**What you will do**
Lines after the one containing "Miller indices refer" are to be omitted; print exactly each line from the start of the records up to and including it.
··· Data supplied
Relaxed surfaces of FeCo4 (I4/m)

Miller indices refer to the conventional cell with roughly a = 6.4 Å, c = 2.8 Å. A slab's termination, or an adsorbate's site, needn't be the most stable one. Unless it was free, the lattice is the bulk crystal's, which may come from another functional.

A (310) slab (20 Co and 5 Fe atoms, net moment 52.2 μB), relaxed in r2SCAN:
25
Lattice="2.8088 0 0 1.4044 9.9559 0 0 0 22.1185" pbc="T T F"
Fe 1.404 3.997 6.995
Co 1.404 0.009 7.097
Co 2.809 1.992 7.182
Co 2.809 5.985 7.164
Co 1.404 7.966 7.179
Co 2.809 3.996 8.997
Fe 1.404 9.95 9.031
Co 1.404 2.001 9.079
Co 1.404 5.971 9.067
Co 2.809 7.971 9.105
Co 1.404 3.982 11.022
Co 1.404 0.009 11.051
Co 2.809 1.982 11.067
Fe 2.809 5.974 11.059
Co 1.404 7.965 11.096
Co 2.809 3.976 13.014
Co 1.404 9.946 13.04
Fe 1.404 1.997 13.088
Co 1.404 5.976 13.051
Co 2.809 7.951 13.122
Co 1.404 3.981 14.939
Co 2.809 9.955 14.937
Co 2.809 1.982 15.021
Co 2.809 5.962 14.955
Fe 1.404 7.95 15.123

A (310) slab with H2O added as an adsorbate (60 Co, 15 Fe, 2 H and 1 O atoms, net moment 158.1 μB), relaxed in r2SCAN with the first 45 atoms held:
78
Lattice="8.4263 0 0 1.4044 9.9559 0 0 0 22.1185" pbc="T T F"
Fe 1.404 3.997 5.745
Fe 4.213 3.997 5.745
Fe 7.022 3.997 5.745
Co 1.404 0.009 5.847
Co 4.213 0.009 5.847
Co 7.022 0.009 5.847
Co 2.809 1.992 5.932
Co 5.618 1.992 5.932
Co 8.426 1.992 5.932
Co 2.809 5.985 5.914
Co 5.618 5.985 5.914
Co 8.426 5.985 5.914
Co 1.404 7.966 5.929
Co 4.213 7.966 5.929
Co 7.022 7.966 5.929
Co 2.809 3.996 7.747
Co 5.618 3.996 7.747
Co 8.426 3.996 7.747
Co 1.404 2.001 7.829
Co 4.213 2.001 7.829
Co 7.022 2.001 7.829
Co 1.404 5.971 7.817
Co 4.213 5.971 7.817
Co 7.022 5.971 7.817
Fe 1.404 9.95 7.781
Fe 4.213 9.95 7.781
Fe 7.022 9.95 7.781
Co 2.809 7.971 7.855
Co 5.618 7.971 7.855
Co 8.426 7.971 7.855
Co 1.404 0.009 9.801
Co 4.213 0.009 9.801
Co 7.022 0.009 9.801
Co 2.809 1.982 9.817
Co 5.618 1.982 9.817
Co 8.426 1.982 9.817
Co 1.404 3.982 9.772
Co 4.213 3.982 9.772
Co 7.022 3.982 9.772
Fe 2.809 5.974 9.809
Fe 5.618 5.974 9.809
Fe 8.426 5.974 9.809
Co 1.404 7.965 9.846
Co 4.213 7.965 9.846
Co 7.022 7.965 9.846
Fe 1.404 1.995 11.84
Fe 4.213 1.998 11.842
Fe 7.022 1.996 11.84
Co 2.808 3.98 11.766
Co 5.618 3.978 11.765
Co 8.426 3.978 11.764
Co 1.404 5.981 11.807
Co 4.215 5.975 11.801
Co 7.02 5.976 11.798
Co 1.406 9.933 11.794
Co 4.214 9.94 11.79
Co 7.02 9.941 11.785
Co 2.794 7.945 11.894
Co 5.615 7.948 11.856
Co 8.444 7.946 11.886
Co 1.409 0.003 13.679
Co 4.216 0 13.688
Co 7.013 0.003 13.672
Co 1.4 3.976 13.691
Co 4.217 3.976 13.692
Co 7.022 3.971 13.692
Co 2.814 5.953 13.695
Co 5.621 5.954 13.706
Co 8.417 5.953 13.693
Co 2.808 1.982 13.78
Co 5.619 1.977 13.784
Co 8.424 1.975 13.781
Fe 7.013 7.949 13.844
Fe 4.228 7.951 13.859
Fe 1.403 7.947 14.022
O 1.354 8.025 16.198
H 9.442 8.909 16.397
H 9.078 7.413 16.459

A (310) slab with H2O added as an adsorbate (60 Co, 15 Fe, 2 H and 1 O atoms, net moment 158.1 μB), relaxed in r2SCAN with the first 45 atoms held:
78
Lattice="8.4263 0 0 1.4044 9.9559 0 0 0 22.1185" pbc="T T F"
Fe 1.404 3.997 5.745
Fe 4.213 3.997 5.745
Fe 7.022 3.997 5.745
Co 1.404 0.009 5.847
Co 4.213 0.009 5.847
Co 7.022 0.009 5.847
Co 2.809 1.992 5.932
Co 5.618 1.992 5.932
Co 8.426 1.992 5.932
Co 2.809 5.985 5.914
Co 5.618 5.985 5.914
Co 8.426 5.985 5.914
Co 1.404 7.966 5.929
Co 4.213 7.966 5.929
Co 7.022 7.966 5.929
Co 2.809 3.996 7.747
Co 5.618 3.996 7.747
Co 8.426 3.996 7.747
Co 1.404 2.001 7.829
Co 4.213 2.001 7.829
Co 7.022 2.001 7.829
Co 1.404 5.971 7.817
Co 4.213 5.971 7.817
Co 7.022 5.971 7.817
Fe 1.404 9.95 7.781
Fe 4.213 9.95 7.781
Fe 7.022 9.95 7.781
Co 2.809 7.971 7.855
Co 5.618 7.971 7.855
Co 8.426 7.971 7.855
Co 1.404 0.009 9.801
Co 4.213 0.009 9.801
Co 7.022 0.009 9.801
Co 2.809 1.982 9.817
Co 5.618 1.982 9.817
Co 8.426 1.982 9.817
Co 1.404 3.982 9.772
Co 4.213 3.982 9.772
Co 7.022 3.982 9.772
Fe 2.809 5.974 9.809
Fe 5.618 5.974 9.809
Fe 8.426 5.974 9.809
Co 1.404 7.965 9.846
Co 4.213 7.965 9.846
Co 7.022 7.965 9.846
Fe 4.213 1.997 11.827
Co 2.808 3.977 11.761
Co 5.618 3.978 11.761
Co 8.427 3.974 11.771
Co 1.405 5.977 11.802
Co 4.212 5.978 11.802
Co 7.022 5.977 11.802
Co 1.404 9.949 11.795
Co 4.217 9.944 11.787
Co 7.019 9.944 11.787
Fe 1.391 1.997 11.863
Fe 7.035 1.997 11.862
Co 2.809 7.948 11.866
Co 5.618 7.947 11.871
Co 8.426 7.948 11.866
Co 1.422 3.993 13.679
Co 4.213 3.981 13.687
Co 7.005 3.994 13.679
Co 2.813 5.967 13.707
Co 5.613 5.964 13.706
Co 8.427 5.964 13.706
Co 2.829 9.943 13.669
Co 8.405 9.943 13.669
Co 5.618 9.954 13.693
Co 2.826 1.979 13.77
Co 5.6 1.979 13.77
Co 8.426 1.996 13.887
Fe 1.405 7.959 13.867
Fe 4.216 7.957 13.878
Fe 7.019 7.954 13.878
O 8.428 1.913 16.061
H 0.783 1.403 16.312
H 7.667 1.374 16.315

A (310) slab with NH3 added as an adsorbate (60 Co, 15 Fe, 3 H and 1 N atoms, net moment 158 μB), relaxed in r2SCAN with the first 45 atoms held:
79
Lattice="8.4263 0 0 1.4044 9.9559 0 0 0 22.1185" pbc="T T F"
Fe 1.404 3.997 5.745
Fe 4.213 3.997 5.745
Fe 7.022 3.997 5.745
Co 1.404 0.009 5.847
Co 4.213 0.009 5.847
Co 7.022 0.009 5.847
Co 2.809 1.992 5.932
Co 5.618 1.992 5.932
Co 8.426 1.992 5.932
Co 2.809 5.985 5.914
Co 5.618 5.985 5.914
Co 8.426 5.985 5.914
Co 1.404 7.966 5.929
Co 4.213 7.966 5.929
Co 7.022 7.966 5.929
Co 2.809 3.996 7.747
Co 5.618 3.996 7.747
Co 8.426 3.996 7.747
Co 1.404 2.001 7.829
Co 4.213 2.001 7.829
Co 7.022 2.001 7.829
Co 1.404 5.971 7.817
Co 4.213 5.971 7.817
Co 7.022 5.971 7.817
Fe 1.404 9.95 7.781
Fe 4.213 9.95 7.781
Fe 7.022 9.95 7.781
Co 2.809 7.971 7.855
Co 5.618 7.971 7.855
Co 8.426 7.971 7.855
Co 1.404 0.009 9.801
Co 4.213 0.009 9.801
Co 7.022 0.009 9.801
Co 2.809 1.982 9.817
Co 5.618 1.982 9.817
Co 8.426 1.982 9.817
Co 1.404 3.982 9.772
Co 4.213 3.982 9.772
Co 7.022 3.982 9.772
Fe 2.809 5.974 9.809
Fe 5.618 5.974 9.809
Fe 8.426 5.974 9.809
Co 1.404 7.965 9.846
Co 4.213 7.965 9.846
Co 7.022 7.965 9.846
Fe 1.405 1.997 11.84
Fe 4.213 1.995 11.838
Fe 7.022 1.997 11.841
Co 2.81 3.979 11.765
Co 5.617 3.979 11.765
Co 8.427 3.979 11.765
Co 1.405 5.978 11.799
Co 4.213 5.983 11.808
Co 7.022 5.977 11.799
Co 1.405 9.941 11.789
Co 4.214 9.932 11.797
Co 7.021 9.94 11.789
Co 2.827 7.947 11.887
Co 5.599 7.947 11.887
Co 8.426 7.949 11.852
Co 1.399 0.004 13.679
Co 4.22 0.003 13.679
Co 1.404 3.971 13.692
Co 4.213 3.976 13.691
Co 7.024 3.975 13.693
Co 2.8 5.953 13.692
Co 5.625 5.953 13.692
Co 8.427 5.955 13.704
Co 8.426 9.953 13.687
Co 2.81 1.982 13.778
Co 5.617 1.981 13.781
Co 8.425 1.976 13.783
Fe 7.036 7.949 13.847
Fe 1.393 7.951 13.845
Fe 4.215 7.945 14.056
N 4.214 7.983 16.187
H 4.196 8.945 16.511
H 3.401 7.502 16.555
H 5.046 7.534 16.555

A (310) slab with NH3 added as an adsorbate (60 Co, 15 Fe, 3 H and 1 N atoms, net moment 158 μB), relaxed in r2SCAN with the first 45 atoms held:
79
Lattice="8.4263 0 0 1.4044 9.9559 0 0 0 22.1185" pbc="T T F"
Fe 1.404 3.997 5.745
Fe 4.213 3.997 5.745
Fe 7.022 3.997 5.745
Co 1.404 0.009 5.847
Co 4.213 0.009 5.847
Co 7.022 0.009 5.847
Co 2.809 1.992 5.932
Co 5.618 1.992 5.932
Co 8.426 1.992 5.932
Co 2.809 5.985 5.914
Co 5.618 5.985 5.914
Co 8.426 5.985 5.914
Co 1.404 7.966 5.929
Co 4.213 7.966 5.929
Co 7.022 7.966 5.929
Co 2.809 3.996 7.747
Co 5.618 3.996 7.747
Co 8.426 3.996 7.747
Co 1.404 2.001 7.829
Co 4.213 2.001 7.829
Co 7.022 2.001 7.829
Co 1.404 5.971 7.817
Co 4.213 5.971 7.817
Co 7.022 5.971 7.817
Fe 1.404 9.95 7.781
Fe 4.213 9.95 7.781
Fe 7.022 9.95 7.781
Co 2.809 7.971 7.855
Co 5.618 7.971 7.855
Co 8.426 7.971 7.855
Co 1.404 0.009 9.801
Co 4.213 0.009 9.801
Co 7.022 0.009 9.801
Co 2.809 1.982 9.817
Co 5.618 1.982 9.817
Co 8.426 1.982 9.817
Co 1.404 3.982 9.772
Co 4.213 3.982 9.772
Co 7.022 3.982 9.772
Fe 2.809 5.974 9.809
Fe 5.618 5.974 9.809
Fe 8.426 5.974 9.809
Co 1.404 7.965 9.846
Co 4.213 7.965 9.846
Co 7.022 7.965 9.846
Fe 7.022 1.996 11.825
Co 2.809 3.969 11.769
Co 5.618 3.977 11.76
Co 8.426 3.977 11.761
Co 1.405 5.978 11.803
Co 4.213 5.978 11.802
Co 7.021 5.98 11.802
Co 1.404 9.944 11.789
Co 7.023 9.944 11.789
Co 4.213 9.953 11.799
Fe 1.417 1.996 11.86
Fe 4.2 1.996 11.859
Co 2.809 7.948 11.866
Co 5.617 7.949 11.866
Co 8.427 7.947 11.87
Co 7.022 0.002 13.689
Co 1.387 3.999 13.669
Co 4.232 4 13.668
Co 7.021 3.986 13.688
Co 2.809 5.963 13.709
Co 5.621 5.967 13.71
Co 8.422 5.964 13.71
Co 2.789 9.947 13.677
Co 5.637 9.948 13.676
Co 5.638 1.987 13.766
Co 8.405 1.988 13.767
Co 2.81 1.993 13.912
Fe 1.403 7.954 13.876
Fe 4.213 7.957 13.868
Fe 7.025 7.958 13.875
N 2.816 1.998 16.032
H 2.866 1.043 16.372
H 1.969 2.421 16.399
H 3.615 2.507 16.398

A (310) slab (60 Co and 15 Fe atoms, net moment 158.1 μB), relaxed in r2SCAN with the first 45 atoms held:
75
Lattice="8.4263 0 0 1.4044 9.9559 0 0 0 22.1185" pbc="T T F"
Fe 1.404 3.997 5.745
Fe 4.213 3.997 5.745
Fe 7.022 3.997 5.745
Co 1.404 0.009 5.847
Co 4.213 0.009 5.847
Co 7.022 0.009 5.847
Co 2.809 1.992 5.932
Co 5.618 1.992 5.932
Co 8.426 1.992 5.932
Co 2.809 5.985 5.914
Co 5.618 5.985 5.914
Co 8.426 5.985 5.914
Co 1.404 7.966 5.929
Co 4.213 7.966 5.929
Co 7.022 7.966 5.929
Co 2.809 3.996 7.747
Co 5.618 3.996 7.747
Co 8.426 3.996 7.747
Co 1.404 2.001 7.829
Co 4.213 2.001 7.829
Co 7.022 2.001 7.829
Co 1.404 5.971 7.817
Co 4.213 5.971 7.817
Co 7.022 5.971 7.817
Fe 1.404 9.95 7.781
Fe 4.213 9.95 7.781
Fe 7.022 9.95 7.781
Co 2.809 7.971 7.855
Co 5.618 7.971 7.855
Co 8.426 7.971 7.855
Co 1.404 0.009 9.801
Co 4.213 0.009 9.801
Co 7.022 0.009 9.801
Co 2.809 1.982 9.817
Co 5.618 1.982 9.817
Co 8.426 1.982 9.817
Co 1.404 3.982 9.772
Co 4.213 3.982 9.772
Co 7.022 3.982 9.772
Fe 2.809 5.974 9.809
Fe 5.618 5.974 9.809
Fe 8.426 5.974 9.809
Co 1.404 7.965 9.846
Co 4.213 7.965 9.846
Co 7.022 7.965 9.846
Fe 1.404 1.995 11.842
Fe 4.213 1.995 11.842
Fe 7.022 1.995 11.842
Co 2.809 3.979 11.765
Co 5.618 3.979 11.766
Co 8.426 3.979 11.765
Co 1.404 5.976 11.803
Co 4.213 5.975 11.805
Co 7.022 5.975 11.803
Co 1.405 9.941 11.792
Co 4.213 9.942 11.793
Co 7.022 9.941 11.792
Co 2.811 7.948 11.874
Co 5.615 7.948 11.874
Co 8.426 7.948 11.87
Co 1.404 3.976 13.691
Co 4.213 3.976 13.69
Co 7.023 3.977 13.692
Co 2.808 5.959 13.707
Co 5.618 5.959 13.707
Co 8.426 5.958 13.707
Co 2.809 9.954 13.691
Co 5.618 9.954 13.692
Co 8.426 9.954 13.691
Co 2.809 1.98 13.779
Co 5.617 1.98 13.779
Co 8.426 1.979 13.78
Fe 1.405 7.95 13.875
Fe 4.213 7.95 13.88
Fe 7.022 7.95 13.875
······
**Solution for this exercise**
Relaxed surfaces of FeCo4 (I4/m)

Miller indices refer to the conventional cell with roughly a = 6.4 Å, c = 2.8 Å. A slab's termination, or an adsorbate's site, needn't be the most stable one. Unless it was free, the lattice is the bulk crystal's, which may come from another functional.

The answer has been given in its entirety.